### Task goal
Could you write out the lines below exactly, beginning with the first and finishing with the one that contains "At the HSE12s"?

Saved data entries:
☆ ☆ ☆ ☆ ☆

According to GGA-PBEsol, Mg2PN3 [Cmc21] (+1.5% uniaxial strain along [001], other dimensions held) has a theoretical lowest direct band-gap energy E_dir of 4.317 eV.
At the HSE12s level, SrCa2Te3 [P-3m1, trigonal] shows a theoretical lowest direct band-gap energy E_dir of 3.342 eV and a median energy of optical excitations of 5.810 eV.
According to SCAN, Rb2PtF6 [P-3m1, trigonal] has a theoretical lowest direct band-gap energy E_dir of 3.311 eV.
According to B3PW91, Ag2SnSSe2 [Cmc21, orthorhombic] (+3.38% shear strain between [010] and [100]) has a theoretical lowest direct band-gap energy E_dir of 1.283 eV.
According to HSE, SrHOF [P63mc, hexagonal] (+1.5% shear strain between [1-100] and [11-20]) has a theoretical lowest direct band-gap energy E_dir of 6.610 eV, a total energy per atom referenced to zero strain of 0.213 meV per atom and a shear stress σ_s of 0.322 GPa.
According to HSE, YSc3In2N6 [Amm2] (-3.6% biaxial strain in the (001) plane, other dimensions held) has a theoretical lowest direct band-gap energy E_dir of 1.959 eV.
At the DFT-LDA level, C6H8B2O4 [P-1, triclinic] (+1.2% biaxial strain in the (010) plane) shows a theoretical lowest direct band-gap energy E_dir of 3.412 eV.
According to DD-r2SCANH, BeZn3Se4 [P-43m, cubic] has a theoretical lowest direct band-gap energy E_dir of 3.380 eV.
At the HSE level, Mg4Zn3CdSe8 [C2, monoclinic] (+1.5% uniaxial strain along [001]) shows a theoretical lowest direct band-gap energy E_dir of 2.799 eV, a harmonic average of the effective mass of holes over crystal directions of 0.442 m0, a total energy per atom referenced to zero strain of 1.117 meV per atom and a uniaxial tensile stress (negative in compression) of 0.840 GPa.
According to HSE, Sc2CdS4 thiospinel has a theoretical lowest direct band-gap energy E_dir of 1.968 eV. Experimentally, Sc2CdS4 (Fd-3m) has an optical gap of 2.3 eV (spinel, optical absorption).
According to B3LYP, InAl3BAs5 [R3m] has a theoretical lowest direct band-gap energy E_dir of 0.713 eV.
At the DD-r2SCANH+SOC level, C7H8O2Se [P-1, triclinic] shows a theoretical lowest direct band-gap energy E_dir of 5.024 eV.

☆ ☆ ☆ ☆ ☆

### The completed task
According to GGA-PBEsol, Mg2PN3 [Cmc21] (+1.5% uniaxial strain along [001], other dimensions held) has a theoretical lowest direct band-gap energy E_dir of 4.317 eV.
At the HSE12s level, SrCa2Te3 [P-3m1, trigonal] shows a theoretical lowest direct band-gap energy E_dir of 3.342 eV and a median energy of optical excitations of 5.810 eV.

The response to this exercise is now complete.